__Exercise details__
Nothing should be left out: output all of the entries exactly.

*** Exercise materials ***

Within HSE06, an O vacancy holding one H in amorphous Ga-Zn oxide (Ga:Zn = 1:2) (remark: a learned potential made the glass; not checked against measurements; leaves out levels buried in the valence band; some of its traps are shallow in r2SCAN, and may ionise in a larger cell) is found to have a standard deviation over sites of the filled Kohn-Sham defect level (charge -1) of 0.41 eV.
A Zn atom (bonded to 4 O; 3.84 Å from the defect) at an O vacancy (charge 0; the missing O was bonded to 1 Ga and 2 Zn; nearest metals Zn at 1.6 Å, Ga at 1.7 Å, Zn at 1.8 Å, Zn at 2.7 Å and Zn at 3.3 Å) in InGaZnO4 in the amorphous phase was studied in HSE06 on r²SCAN geometries (remark: such values missed their lab check; a learned potential made the glass), where its quadrupole coupling C_Q of ⁶⁷Zn equals 24.1 MHz.
H2O on the bare nickel (111) surface (associative (non-dissociative) adsorption at 1.20 nm⁻²) was studied in r²SCAN+rVV10, where its shortest bond from adsorbate O to surface Ni equals 2.11 Å and its largest change in O-H bond length on adsorption equals 0.008 Å.
the reaction Rh(CH2CHCHCH2)Cp(g) + 18 HCOOH(g) → Rh(s) + 27 CO(g) + 29/2 H2(g) + 9 H2O(g) was studied in RPBE//rev-vdW-DF2 (remark: this method missed its lab check, putting depositions too far uphill), where its electronic reaction energy equals 23.17 eV, its reaction free energy with each gas at 1 bar (200 °C) equals -2.57 eV, its reaction free energy with each gas at 1 bar (300 °C) equals -7.01 eV and its reaction free energy with each gas at 1 bar (400 °C) equals -11.47 eV.
Within PBEsol ΔSCF on r²SCAN+rVV10 geometries, an O atom (bonded to C, and to Si of the surface) of intact adsorbed butanal on dried amorphous SiO2, with strained, exposed Si and 1.4 free OH per nm² (coverage 0.69 per nm²) (remark: not checked against measurements; one small patch, and a learned potential made the glass; the surface is metastable, as it has a lower form; at best metastable, as a reacted form is lower; less sure, as electrons probably drifted into a level that the hole pulls down) is found to have a core-level O 1s binding-energy shift (relative to O bonded to C in gaseous butanal) of 2.26 eV.
Within ωB97M-V/C-PCM//B3LYP-D4, the aqueous silicon nitride etch step in which water breaks the Si-N bond of the model cluster Si(NHSiH3)2(OH)-NHSiH3 with the help of F⁻ (3 extra explicit H2O, [etchant] = 1 M, associative pathway) (remark: this method missed its lab check; the change with temperature is unreliable; ωB97M-V's Si-N barriers are far below those from measured etch rates) is found to have a log10 of the Eyring rate per bond in s⁻¹ (80 °C, 1 mol/L of etchant) of -2.8.
Within RPBE on rescaled r²SCAN geometries, an unsupported Ø 1.28 nm nanowire with [110] axial orientation, made of aluminum (Al) [Fm-3m] (23 atoms in one repeat length) (remark: this method missed its lab check on elements' work functions) is found to have a work function of 4.06 eV.
Within r²SCAN ΔSCF on r²SCAN+rVV10 geometries, a C atom (in C3H9Si; bonded to 3 H and Si; one of 2 alike) of reacted SiHMe3 (split into C3H9Si (on Si and Ti) and H (on Si and Ti)) on clean C54 TiSi2(001) surface (adsorption density 0.64 nm⁻²) (remark: not checked against measurements; the thin slab distorts; the surface is metastable, as it has a lower form; other products may be lower) is found to have a core-level C 1s binding-energy shift (relative to C bonded to 3 H and Si in gaseous SiHMe3, after adding the adsorbate-free surface's work function) of -1.70 eV, an initial-state part of the C 1s shift (relative to C bonded to 3 H and Si in gaseous SiHMe3, after adding the adsorbate-free surface's work function) of 0.46 eV and a final-state (screening) part of the C 1s shift (relative to C bonded to 3 H and Si in gaseous SiHMe3, after adding the adsorbate-free surface's work function) of -2.16 eV.
Within rev-vdW-DF2, WF6 adsorbed on bare NiAl(110) (coverage 1.08 per nm², intact) (remark: the same calculation in r2SCAN+rVV10 missed its lab check; partly dissociated, with a bond stretched by over 18%; at best metastable, as a reacted form is lower in r2SCAN+rVV10) is found to have an adsorption energy (negative if bound) of -1.39 eV.
Within ωB97M-V/SMD//B3LYP-D4, the aqueous cleavage of the Sn-O bond of Sn(OH)3-OIn(OH)2(H2O) (a cluster model of an oxide of In, Ga, Zn or Sn, such as IGZO or ITO) by H2O2 (keeping its O-O bond) (3 added explicit waters, c(etchant) = 1 mol/L, via initial addition of the new group to the metal) (remark: this method missed its lab check; includes the metal's uptake of water; the metal may hold too few waters; forms with a further bridge, which can be much lower, were left out) is found to have a Gibbs energy of the reactant complex relative to the separated reactants (25 °C) of -70.7 kJ/mol, a Gibbs energy of the first transition state relative to the separated reactants (Sn-O forms, 25 °C) of -62.0 kJ/mol, a Gibbs energy of the first intermediate relative to the separated reactants (with the bond whole and a new group other than water on the metal, 25 °C) of -85.8 kJ/mol, a Gibbs energy of the second intermediate relative to the separated reactants (with the bond whole and a new group other than water on the metal, 25 °C) of -89.2 kJ/mol, a Gibbs energy of the third transition state relative to the separated reactants (Sn-O breaks, 25 °C) of -46.5 kJ/mol and a Gibbs energy of the product complex relative to the separated reactants (25 °C) of -47.2 kJ/mol.
Cu on Ga's site in wurtzite GaN [P63mc] (net spin 1 μB at charge -1 and 0 μB at charge -2) was studied in DD-r²SCAN + one-dimensional multiphonon theory with HSE06 coupling (remark: other routes probably dominate; such values missed their lab check badly, and real capture can be far faster), where its direct multiphonon capture cross-section at 300 K (electron capture at charge -1) equals 5.2e-19 cm².
Within ωB97X-D3(BJ), the gas-phase reaction Ru(dmpd)2 + Si(OH)4 → Ru(OSi(OH)3)(dmpd) + Hdmpd (second reactant: a molecular model of a silanol, in a model with no Si-H; surface modeled: silica; Hdmpd: 2,4-dimethyl-1,3-pentadiene, dmpd: 2,4-dimethylpentadienyl) (remark: the new group bends back onto the metal, which a surface may not allow) is found to have a Ru-O distance (new bond in the first product) of 2.03 Å, a Ru-O Mayer bond order (new bond in the first product) of 0.53 and a Hirshfeld charge on the Ru in the first product of 0.41 e.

*** End of Exercise materials ***

__The completed task__
Within HSE06, an O vacancy holding one H in amorphous Ga-Zn oxide (Ga:Zn = 1:2) (remark: a learned potential made the glass; not checked against measurements; leaves out levels buried in the valence band; some of its traps are shallow in r2SCAN, and may ionise in a larger cell) is found to have a standard deviation over sites of the filled Kohn-Sham defect level (charge -1) of 0.41 eV.
A Zn atom (bonded to 4 O; 3.84 Å from the defect) at an O vacancy (charge 0; the missing O was bonded to 1 Ga and 2 Zn; nearest metals Zn at 1.6 Å, Ga at 1.7 Å, Zn at 1.8 Å, Zn at 2.7 Å and Zn at 3.3 Å) in InGaZnO4 in the amorphous phase was studied in HSE06 on r²SCAN geometries (remark: such values missed their lab check; a learned potential made the glass), where its quadrupole coupling C_Q of ⁶⁷Zn equals 24.1 MHz.
H2O on the bare nickel (111) surface (associative (non-dissociative) adsorption at 1.20 nm⁻²) was studied in r²SCAN+rVV10, where its shortest bond from adsorbate O to surface Ni equals 2.11 Å and its largest change in O-H bond length on adsorption equals 0.008 Å.
the reaction Rh(CH2CHCHCH2)Cp(g) + 18 HCOOH(g) → Rh(s) + 27 CO(g) + 29/2 H2(g) + 9 H2O(g) was studied in RPBE//rev-vdW-DF2 (remark: this method missed its lab check, putting depositions too far uphill), where its electronic reaction energy equals 23.17 eV, its reaction free energy with each gas at 1 bar (200 °C) equals -2.57 eV, its reaction free energy with each gas at 1 bar (300 °C) equals -7.01 eV and its reaction free energy with each gas at 1 bar (400 °C) equals -11.47 eV.
Within PBEsol ΔSCF on r²SCAN+rVV10 geometries, an O atom (bonded to C, and to Si of the surface) of intact adsorbed butanal on dried amorphous SiO2, with strained, exposed Si and 1.4 free OH per nm² (coverage 0.69 per nm²) (remark: not checked against measurements; one small patch, and a learned potential made the glass; the surface is metastable, as it has a lower form; at best metastable, as a reacted form is lower; less sure, as electrons probably drifted into a level that the hole pulls down) is found to have a core-level O 1s binding-energy shift (relative to O bonded to C in gaseous butanal) of 2.26 eV.
Within ωB97M-V/C-PCM//B3LYP-D4, the aqueous silicon nitride etch step in which water breaks the Si-N bond of the model cluster Si(NHSiH3)2(OH)-NHSiH3 with the help of F⁻ (3 extra explicit H2O, [etchant] = 1 M, associative pathway) (remark: this method missed its lab check; the change with temperature is unreliable; ωB97M-V's Si-N barriers are far below those from measured etch rates) is found to have a log10 of the Eyring rate per bond in s⁻¹ (80 °C, 1 mol/L of etchant) of -2.8.
Within RPBE on rescaled r²SCAN geometries, an unsupported Ø 1.28 nm nanowire with [110] axial orientation, made of aluminum (Al) [Fm-3m] (23 atoms in one repeat length) (remark: this method missed its lab check on elements' work functions) is found to have a work function of 4.06 eV.
Within r²SCAN ΔSCF on r²SCAN+rVV10 geometries, a C atom (in C3H9Si; bonded to 3 H and Si; one of 2 alike) of reacted SiHMe3 (split into C3H9Si (on Si and Ti) and H (on Si and Ti)) on clean C54 TiSi2(001) surface (adsorption density 0.64 nm⁻²) (remark: not checked against measurements; the thin slab distorts; the surface is metastable, as it has a lower form; other products may be lower) is found to have a core-level C 1s binding-energy shift (relative to C bonded to 3 H and Si in gaseous SiHMe3, after adding the adsorbate-free surface's work function) of -1.70 eV, an initial-state part of the C 1s shift (relative to C bonded to 3 H and Si in gaseous SiHMe3, after adding the adsorbate-free surface's work function) of 0.46 eV and a final-state (screening) part of the C 1s shift (relative to C bonded to 3 H and Si in gaseous SiHMe3, after adding the adsorbate-free surface's work function) of -2.16 eV.
Within rev-vdW-DF2, WF6 adsorbed on bare NiAl(110) (coverage 1.08 per nm², intact) (remark: the same calculation in r2SCAN+rVV10 missed its lab check; partly dissociated, with a bond stretched by over 18%; at best metastable, as a reacted form is lower in r2SCAN+rVV10) is found to have an adsorption energy (negative if bound) of -1.39 eV.
Within ωB97M-V/SMD//B3LYP-D4, the aqueous cleavage of the Sn-O bond of Sn(OH)3-OIn(OH)2(H2O) (a cluster model of an oxide of In, Ga, Zn or Sn, such as IGZO or ITO) by H2O2 (keeping its O-O bond) (3 added explicit waters, c(etchant) = 1 mol/L, via initial addition of the new group to the metal) (remark: this method missed its lab check; includes the metal's uptake of water; the metal may hold too few waters; forms with a further bridge, which can be much lower, were left out) is found to have a Gibbs energy of the reactant complex relative to the separated reactants (25 °C) of -70.7 kJ/mol, a Gibbs energy of the first transition state relative to the separated reactants (Sn-O forms, 25 °C) of -62.0 kJ/mol, a Gibbs energy of the first intermediate relative to the separated reactants (with the bond whole and a new group other than water on the metal, 25 °C) of -85.8 kJ/mol, a Gibbs energy of the second intermediate relative to the separated reactants (with the bond whole and a new group other than water on the metal, 25 °C) of -89.2 kJ/mol, a Gibbs energy of the third transition state relative to the separated reactants (Sn-O breaks, 25 °C) of -46.5 kJ/mol and a Gibbs energy of the product complex relative to the separated reactants (25 °C) of -47.2 kJ/mol.
Cu on Ga's site in wurtzite GaN [P63mc] (net spin 1 μB at charge -1 and 0 μB at charge -2) was studied in DD-r²SCAN + one-dimensional multiphonon theory with HSE06 coupling (remark: other routes probably dominate; such values missed their lab check badly, and real capture can be far faster), where its direct multiphonon capture cross-section at 300 K (electron capture at charge -1) equals 5.2e-19 cm².
Within ωB97X-D3(BJ), the gas-phase reaction Ru(dmpd)2 + Si(OH)4 → Ru(OSi(OH)3)(dmpd) + Hdmpd (second reactant: a molecular model of a silanol, in a model with no Si-H; surface modeled: silica; Hdmpd: 2,4-dimethyl-1,3-pentadiene, dmpd: 2,4-dimethylpentadienyl) (remark: the new group bends back onto the metal, which a surface may not allow) is found to have a Ru-O distance (new bond in the first product) of 2.03 Å, a Ru-O Mayer bond order (new bond in the first product) of 0.53 and a Hirshfeld charge on the Ru in the first product of 0.41 e.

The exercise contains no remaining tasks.